__Your task__: State the number of lines in these records that include the string "structures", and say nothing more.

__Material to process__:
Relaxed structures from a DFT study of gaseous Ga(C5Me5)Me2; name: dimethyl(pentamethylcyclopentadienyl)gallium

They can include metastable forms and fragments. An ion may have rearranged or come apart. Learned potentials proposed many of the starting structures.

The neutral form of Ga(C5Me5)Me2 (12 C, 1 Ga and 21 H atoms, singlet), relaxed in ωB97X-D3(BJ):
34
pbc="F F F"
Ga 0.184 -1.155 0.962
C -2.498 -0.882 -0.564
C -1.175 -0.174 -0.394
C 0.054 -0.546 -1.111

__Result__: 2